### WHAT YOU SHOULD DO
In the entries below, which lines run from the one containing "30. boron monoselenide" to the one containing "When a dilute"? Copy exactly those lines, ends included, and no others.

### INPUT
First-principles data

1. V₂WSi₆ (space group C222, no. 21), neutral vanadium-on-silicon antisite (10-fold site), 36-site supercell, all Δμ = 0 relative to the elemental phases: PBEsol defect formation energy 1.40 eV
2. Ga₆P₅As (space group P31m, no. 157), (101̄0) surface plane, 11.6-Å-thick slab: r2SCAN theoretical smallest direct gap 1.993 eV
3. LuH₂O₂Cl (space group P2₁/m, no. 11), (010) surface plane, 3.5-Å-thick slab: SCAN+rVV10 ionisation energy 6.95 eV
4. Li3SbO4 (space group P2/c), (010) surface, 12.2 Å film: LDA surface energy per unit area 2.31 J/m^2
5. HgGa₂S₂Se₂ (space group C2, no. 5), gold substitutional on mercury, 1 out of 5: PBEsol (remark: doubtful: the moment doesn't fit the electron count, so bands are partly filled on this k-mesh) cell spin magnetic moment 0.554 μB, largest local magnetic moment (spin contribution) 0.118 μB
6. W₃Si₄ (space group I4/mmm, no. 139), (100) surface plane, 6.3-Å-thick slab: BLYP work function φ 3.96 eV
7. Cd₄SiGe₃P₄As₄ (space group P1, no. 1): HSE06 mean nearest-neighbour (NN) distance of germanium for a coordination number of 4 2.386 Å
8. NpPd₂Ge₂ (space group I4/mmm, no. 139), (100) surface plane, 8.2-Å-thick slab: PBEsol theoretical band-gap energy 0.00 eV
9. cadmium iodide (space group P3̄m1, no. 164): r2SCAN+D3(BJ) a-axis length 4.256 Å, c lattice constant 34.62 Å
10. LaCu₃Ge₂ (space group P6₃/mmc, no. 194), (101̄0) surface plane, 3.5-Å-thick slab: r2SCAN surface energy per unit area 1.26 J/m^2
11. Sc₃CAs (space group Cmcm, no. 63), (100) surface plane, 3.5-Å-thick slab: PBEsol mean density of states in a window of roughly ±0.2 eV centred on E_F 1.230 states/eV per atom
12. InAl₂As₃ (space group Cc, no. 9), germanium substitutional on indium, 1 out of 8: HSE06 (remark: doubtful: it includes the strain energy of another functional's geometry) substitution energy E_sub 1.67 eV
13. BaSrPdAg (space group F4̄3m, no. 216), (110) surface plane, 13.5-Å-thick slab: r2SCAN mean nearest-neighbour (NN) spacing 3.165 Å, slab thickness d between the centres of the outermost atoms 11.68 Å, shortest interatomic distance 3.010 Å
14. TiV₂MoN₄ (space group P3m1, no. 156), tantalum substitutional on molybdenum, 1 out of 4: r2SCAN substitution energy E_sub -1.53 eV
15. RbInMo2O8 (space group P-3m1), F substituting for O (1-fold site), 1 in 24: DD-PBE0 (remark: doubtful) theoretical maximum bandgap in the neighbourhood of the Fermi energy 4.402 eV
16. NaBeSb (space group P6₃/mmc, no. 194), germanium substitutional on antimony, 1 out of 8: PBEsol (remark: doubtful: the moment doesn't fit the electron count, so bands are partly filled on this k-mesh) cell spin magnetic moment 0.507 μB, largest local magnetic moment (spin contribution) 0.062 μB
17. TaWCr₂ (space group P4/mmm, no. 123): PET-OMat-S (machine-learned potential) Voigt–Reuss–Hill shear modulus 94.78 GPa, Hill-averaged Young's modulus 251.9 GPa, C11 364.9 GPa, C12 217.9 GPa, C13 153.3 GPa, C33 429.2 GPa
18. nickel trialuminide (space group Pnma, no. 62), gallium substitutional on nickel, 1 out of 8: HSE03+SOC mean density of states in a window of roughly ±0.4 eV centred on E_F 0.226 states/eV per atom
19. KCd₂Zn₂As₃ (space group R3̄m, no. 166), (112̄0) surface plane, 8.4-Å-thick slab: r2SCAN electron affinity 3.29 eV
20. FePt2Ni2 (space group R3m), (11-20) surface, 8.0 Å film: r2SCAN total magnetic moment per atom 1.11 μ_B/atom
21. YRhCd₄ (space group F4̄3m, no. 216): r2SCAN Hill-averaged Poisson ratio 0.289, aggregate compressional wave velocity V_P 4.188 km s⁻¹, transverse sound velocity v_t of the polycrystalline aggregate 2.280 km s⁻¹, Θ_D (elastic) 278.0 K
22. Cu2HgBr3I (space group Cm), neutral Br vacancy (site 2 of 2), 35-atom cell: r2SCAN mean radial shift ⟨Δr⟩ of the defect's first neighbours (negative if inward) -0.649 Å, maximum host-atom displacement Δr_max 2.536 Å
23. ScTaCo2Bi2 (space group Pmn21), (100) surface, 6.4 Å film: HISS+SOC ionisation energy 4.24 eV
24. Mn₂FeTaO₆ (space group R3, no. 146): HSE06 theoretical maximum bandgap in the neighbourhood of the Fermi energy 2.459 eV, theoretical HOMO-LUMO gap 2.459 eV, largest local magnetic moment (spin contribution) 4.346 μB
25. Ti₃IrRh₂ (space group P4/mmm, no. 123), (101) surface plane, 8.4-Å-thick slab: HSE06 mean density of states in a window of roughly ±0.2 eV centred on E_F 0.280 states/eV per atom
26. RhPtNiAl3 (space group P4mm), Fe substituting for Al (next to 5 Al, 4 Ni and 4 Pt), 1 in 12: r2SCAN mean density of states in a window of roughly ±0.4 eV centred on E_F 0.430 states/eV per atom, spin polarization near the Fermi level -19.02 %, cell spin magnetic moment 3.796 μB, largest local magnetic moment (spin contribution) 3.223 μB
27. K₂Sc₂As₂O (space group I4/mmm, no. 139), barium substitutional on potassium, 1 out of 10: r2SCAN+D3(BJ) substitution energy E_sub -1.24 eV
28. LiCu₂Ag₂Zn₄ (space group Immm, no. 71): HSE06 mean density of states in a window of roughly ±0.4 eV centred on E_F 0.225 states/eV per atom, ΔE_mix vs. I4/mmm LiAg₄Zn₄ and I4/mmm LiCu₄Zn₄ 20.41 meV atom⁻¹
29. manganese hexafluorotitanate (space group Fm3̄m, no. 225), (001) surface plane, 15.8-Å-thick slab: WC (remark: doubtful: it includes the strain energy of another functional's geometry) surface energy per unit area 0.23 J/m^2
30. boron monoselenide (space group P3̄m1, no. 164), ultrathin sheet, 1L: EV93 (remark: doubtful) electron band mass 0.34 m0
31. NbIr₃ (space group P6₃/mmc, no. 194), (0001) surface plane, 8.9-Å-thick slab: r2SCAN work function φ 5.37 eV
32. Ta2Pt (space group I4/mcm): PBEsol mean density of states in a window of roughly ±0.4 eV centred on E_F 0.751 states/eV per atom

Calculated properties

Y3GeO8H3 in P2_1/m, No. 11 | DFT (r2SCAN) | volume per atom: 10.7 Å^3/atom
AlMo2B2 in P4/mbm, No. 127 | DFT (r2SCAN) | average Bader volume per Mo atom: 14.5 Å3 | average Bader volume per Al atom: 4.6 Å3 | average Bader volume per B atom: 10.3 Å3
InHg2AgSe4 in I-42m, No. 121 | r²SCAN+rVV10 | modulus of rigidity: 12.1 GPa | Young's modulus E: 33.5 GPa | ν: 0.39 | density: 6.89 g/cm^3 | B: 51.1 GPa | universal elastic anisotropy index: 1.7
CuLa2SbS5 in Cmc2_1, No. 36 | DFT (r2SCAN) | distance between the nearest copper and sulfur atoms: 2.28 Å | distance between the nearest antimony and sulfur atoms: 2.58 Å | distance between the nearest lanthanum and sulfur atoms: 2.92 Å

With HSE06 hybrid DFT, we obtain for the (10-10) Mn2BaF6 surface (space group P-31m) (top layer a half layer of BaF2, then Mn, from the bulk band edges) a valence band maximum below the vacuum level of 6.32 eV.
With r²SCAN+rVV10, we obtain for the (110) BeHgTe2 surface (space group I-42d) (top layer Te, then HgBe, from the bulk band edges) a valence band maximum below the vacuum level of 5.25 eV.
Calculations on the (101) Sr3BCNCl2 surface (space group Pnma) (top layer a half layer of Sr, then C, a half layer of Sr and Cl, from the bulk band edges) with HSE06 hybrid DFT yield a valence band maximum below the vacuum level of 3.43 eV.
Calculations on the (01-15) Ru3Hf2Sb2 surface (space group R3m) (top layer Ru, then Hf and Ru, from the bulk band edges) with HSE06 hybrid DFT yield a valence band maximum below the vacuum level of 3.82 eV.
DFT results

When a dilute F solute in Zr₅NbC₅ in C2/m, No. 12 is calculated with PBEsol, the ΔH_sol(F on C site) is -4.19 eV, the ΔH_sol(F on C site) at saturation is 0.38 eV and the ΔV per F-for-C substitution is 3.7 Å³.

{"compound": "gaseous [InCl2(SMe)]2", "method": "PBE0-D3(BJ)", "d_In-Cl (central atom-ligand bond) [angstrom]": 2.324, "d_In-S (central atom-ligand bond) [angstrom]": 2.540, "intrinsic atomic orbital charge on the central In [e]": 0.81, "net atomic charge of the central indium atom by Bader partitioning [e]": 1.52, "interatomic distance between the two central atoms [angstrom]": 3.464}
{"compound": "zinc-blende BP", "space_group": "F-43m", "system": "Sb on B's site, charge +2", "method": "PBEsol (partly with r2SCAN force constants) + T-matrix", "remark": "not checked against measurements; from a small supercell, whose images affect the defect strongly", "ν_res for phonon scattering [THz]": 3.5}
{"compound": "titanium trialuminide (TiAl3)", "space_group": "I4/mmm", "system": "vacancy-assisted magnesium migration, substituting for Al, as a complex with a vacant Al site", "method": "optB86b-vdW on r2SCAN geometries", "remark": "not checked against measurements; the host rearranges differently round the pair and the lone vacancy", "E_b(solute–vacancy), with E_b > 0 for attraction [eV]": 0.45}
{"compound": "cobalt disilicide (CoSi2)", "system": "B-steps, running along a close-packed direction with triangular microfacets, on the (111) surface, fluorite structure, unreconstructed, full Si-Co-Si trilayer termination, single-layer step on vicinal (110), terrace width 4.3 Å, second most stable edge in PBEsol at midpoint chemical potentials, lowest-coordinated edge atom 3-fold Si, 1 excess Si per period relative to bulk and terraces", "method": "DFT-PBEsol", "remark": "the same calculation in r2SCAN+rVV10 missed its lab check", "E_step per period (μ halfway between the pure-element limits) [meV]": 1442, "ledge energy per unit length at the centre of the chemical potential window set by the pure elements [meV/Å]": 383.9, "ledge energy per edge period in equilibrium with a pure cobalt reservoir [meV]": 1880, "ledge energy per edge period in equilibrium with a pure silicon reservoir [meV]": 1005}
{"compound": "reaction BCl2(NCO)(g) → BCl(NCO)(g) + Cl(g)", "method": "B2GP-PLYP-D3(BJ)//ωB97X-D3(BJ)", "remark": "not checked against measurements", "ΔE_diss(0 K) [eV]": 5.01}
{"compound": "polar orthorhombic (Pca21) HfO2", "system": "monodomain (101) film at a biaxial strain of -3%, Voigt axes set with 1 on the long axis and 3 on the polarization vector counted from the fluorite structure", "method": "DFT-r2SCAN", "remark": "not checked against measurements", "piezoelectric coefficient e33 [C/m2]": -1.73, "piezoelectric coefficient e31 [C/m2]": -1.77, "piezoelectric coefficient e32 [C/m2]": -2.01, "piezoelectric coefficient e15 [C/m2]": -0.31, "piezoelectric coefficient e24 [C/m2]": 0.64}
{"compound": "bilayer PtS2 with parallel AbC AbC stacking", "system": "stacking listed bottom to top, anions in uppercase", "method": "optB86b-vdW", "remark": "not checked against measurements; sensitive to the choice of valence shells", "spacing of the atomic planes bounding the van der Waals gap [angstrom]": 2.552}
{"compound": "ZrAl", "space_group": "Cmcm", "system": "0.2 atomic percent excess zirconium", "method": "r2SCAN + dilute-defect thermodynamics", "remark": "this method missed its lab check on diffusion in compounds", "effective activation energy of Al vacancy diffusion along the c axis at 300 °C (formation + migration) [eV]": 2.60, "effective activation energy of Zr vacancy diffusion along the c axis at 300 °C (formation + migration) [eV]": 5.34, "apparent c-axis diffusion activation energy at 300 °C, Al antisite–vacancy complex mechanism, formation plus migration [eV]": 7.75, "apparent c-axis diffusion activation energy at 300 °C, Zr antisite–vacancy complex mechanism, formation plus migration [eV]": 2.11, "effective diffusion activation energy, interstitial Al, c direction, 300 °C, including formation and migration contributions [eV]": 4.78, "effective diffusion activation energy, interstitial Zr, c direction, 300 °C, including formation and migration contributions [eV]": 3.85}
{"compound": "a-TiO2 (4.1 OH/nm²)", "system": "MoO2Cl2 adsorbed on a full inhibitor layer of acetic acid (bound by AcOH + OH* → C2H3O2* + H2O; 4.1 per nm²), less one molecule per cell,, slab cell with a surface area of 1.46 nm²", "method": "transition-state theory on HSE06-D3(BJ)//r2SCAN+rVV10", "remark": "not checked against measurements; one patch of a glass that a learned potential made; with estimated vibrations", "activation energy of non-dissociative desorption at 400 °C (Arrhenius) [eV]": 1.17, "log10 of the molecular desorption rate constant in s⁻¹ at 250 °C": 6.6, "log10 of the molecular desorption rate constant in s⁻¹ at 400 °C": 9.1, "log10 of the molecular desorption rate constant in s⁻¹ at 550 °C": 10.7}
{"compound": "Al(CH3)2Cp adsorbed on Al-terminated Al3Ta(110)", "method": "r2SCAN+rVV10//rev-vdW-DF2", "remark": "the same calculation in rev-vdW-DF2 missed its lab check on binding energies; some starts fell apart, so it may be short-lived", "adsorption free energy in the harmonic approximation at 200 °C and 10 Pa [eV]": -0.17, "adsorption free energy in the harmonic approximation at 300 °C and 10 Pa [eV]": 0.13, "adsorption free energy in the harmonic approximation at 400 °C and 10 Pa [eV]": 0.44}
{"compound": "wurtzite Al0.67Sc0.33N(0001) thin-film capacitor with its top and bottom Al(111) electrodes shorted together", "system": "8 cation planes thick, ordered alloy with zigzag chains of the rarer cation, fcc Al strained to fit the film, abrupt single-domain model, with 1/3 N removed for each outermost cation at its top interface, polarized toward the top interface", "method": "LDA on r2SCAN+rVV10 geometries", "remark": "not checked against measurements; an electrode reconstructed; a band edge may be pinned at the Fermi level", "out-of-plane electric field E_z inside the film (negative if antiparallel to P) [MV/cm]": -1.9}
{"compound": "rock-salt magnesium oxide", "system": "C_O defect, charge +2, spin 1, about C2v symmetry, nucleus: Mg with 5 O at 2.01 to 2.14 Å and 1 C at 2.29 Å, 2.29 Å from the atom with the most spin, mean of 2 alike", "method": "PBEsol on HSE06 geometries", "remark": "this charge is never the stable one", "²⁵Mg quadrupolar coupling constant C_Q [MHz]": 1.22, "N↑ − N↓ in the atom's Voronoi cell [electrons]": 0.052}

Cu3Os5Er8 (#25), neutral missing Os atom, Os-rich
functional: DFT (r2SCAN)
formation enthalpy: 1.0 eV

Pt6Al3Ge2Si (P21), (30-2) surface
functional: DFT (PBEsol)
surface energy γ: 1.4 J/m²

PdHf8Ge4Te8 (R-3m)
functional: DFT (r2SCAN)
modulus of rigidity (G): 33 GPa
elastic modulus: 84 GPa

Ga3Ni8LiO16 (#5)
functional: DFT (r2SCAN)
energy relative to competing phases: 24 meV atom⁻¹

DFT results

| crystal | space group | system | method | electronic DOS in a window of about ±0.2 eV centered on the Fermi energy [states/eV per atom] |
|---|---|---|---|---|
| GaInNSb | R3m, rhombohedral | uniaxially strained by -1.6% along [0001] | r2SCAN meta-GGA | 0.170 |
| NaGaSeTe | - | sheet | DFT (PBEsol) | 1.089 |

### PROBLEM SOLUTION
30. boron monoselenide (space group P3̄m1, no. 164), ultrathin sheet, 1L: EV93 (remark: doubtful) electron band mass 0.34 m0
31. NbIr₃ (space group P6₃/mmc, no. 194), (0001) surface plane, 8.9-Å-thick slab: r2SCAN work function φ 5.37 eV
32. Ta2Pt (space group I4/mcm): PBEsol mean density of states in a window of roughly ±0.4 eV centred on E_F 0.751 states/eV per atom

Calculated properties

Y3GeO8H3 in P2_1/m, No. 11 | DFT (r2SCAN) | volume per atom: 10.7 Å^3/atom
AlMo2B2 in P4/mbm, No. 127 | DFT (r2SCAN) | average Bader volume per Mo atom: 14.5 Å3 | average Bader volume per Al atom: 4.6 Å3 | average Bader volume per B atom: 10.3 Å3
InHg2AgSe4 in I-42m, No. 121 | r²SCAN+rVV10 | modulus of rigidity: 12.1 GPa | Young's modulus E: 33.5 GPa | ν: 0.39 | density: 6.89 g/cm^3 | B: 51.1 GPa | universal elastic anisotropy index: 1.7
CuLa2SbS5 in Cmc2_1, No. 36 | DFT (r2SCAN) | distance between the nearest copper and sulfur atoms: 2.28 Å | distance between the nearest antimony and sulfur atoms: 2.58 Å | distance between the nearest lanthanum and sulfur atoms: 2.92 Å

With HSE06 hybrid DFT, we obtain for the (10-10) Mn2BaF6 surface (space group P-31m) (top layer a half layer of BaF2, then Mn, from the bulk band edges) a valence band maximum below the vacuum level of 6.32 eV.
With r²SCAN+rVV10, we obtain for the (110) BeHgTe2 surface (space group I-42d) (top layer Te, then HgBe, from the bulk band edges) a valence band maximum below the vacuum level of 5.25 eV.
Calculations on the (101) Sr3BCNCl2 surface (space group Pnma) (top layer a half layer of Sr, then C, a half layer of Sr and Cl, from the bulk band edges) with HSE06 hybrid DFT yield a valence band maximum below the vacuum level of 3.43 eV.
Calculations on the (01-15) Ru3Hf2Sb2 surface (space group R3m) (top layer Ru, then Hf and Ru, from the bulk band edges) with HSE06 hybrid DFT yield a valence band maximum below the vacuum level of 3.82 eV.
DFT results

When a dilute F solute in Zr₅NbC₅ in C2/m, No. 12 is calculated with PBEsol, the ΔH_sol(F on C site) is -4.19 eV, the ΔH_sol(F on C site) at saturation is 0.38 eV and the ΔV per F-for-C substitution is 3.7 Å³.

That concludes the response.